**Task statement**
Taking the listing below, restate word for word each line from the line with "DFT (PBEsol) gives SiCO₄" to the line with "DFT (PBEsol) predicts that CrTiCN", ends included, and stop there.

**Supplied material**
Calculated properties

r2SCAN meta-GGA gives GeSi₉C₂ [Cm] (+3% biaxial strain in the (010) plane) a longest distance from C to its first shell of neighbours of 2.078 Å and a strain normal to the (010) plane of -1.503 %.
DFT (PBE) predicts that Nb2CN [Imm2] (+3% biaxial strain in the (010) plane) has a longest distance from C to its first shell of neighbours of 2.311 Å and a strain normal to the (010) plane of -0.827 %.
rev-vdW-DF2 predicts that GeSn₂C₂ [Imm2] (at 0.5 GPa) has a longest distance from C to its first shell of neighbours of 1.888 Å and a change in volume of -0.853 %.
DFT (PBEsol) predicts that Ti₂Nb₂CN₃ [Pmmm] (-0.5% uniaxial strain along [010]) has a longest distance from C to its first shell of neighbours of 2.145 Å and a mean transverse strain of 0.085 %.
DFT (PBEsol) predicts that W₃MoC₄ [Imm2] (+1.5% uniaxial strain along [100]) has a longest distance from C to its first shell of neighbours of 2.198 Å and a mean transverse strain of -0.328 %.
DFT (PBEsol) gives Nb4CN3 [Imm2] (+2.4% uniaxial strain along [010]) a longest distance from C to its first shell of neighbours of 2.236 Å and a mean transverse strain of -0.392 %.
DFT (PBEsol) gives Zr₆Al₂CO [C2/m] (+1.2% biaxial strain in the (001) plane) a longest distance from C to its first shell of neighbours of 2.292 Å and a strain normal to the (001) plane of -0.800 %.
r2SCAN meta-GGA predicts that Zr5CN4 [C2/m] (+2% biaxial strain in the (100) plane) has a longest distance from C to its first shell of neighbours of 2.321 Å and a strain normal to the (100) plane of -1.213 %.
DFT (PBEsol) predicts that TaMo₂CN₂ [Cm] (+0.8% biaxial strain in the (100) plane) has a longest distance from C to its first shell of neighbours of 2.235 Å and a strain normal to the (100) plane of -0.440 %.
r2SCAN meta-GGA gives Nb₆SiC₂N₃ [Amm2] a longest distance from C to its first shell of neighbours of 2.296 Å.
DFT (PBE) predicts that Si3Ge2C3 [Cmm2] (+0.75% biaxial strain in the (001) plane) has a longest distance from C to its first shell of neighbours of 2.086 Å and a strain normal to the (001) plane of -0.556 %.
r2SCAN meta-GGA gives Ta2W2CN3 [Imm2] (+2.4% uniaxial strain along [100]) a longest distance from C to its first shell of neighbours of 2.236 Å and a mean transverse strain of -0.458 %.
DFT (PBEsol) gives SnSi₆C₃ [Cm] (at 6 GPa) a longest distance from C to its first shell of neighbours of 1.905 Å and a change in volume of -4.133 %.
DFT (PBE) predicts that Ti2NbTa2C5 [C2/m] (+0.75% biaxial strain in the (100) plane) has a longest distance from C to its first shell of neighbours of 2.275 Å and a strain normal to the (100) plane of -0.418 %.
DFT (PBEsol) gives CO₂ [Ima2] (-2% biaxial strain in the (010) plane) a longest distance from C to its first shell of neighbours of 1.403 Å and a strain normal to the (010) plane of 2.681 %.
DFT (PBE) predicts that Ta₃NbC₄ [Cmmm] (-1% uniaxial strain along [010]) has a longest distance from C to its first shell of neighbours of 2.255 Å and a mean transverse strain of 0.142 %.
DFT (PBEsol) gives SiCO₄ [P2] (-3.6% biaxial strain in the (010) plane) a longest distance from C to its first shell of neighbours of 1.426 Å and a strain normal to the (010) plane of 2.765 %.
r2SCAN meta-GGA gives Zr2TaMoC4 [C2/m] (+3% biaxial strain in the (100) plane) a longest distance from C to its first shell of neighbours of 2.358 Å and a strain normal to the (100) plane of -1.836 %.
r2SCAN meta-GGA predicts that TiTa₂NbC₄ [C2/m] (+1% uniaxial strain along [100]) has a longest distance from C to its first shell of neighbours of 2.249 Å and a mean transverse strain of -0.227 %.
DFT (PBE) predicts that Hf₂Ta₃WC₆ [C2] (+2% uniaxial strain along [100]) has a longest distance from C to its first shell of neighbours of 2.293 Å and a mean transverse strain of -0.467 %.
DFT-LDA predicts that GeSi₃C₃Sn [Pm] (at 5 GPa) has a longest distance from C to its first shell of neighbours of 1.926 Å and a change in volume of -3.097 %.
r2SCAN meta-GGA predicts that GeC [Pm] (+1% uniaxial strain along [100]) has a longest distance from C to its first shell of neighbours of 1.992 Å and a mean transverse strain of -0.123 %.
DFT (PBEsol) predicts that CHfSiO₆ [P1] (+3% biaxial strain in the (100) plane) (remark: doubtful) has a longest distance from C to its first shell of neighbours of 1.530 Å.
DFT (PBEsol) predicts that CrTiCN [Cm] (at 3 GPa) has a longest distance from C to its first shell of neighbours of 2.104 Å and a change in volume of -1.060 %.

...

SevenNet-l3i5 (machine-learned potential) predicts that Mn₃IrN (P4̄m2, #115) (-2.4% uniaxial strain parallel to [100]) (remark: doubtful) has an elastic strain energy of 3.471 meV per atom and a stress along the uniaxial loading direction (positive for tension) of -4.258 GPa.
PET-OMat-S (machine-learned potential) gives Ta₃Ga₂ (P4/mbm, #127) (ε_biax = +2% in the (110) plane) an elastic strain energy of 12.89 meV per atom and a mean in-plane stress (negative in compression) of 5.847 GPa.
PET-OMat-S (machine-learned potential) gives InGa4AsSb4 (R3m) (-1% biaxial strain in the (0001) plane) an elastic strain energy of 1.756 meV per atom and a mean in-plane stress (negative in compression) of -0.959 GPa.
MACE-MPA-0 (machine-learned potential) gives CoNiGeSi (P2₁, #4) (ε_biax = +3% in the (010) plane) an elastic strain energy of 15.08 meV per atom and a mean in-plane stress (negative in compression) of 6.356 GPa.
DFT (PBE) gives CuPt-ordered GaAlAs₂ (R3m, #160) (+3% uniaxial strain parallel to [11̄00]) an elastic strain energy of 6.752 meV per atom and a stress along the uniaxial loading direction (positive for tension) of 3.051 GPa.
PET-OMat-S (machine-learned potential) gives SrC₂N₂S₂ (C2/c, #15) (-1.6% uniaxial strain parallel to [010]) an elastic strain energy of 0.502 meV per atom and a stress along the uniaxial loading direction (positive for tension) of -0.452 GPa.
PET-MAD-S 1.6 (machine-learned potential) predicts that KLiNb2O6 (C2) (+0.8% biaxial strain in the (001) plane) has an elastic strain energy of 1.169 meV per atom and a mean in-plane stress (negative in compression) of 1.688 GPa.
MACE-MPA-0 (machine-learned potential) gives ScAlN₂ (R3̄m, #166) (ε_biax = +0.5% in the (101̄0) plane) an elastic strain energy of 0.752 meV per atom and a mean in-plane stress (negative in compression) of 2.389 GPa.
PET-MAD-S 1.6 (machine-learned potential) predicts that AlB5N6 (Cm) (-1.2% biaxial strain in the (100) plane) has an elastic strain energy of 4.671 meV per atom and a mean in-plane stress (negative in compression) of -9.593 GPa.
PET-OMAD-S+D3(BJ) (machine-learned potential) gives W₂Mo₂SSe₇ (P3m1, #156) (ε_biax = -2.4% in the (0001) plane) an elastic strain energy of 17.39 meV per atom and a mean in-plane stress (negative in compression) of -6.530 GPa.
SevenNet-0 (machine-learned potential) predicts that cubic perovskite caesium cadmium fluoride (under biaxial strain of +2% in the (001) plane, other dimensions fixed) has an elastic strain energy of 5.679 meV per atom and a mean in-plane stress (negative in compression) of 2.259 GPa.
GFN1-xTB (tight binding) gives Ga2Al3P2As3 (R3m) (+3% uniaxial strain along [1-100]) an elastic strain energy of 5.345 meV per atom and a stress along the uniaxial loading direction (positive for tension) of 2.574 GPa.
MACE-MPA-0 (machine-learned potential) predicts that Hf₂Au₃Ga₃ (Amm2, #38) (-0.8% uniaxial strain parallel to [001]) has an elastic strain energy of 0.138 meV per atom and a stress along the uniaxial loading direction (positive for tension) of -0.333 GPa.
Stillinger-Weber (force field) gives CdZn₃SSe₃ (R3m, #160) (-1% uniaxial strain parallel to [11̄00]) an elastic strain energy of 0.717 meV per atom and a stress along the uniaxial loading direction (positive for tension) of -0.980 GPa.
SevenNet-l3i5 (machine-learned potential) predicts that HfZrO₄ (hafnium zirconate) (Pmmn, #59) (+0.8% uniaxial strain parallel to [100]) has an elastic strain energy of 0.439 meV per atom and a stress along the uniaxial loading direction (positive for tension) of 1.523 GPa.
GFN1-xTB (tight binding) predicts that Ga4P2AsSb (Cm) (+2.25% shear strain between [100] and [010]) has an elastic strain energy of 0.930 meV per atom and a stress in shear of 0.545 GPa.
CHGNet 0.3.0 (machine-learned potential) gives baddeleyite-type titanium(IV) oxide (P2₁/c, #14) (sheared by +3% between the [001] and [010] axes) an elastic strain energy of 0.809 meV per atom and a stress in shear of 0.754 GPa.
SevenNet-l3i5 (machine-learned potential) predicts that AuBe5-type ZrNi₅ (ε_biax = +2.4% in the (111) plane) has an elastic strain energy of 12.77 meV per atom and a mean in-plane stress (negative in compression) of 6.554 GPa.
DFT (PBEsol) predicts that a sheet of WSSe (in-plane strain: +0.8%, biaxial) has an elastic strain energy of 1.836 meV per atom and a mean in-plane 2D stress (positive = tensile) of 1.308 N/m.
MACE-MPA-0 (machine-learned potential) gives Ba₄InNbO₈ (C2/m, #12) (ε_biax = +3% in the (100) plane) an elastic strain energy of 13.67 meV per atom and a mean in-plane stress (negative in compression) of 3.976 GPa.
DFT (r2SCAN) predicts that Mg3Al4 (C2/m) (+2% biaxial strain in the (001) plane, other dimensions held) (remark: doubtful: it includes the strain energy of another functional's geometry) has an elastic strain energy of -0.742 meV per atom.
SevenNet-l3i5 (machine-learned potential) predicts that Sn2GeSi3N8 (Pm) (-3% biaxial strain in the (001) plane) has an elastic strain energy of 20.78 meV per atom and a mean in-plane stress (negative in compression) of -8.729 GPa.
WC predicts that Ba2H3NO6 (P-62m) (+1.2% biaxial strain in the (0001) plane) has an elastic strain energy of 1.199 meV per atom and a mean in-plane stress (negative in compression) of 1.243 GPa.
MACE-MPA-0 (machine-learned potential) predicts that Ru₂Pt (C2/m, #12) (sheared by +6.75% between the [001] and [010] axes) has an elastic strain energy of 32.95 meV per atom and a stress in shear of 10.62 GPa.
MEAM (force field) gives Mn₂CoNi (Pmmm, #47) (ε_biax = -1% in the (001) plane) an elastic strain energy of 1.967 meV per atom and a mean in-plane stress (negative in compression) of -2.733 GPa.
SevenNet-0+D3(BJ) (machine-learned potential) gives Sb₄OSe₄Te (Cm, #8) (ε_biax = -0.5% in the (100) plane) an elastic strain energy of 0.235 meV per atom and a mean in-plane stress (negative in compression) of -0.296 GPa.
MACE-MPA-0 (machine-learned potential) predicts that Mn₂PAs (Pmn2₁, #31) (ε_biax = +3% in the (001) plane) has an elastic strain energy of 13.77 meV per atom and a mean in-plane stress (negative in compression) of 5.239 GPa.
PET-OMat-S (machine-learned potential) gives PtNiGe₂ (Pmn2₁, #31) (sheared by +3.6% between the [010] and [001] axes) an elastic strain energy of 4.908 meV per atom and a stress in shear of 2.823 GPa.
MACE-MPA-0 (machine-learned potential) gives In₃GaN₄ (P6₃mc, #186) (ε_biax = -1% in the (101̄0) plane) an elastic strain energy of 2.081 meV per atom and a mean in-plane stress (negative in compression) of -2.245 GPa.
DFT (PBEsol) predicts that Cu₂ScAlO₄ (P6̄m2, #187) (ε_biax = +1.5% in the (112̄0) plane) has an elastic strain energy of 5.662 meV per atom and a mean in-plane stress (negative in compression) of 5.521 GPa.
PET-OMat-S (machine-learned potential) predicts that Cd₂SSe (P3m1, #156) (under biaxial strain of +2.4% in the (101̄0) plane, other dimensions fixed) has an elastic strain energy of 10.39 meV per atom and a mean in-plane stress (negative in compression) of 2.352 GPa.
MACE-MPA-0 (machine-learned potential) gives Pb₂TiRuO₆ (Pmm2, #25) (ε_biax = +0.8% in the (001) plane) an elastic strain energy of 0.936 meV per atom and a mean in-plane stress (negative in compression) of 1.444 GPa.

**Response**
DFT (PBEsol) gives SiCO₄ [P2] (-3.6% biaxial strain in the (010) plane) a longest distance from C to its first shell of neighbours of 1.426 Å and a strain normal to the (010) plane of 2.765 %.
r2SCAN meta-GGA gives Zr2TaMoC4 [C2/m] (+3% biaxial strain in the (100) plane) a longest distance from C to its first shell of neighbours of 2.358 Å and a strain normal to the (100) plane of -1.836 %.
r2SCAN meta-GGA predicts that TiTa₂NbC₄ [C2/m] (+1% uniaxial strain along [100]) has a longest distance from C to its first shell of neighbours of 2.249 Å and a mean transverse strain of -0.227 %.
DFT (PBE) predicts that Hf₂Ta₃WC₆ [C2] (+2% uniaxial strain along [100]) has a longest distance from C to its first shell of neighbours of 2.293 Å and a mean transverse strain of -0.467 %.
DFT-LDA predicts that GeSi₃C₃Sn [Pm] (at 5 GPa) has a longest distance from C to its first shell of neighbours of 1.926 Å and a change in volume of -3.097 %.
r2SCAN meta-GGA predicts that GeC [Pm] (+1% uniaxial strain along [100]) has a longest distance from C to its first shell of neighbours of 1.992 Å and a mean transverse strain of -0.123 %.
DFT (PBEsol) predicts that CHfSiO₆ [P1] (+3% biaxial strain in the (100) plane) (remark: doubtful) has a longest distance from C to its first shell of neighbours of 1.530 Å.
DFT (PBEsol) predicts that CrTiCN [Cm] (at 3 GPa) has a longest distance from C to its first shell of neighbours of 2.104 Å and a change in volume of -1.060 %.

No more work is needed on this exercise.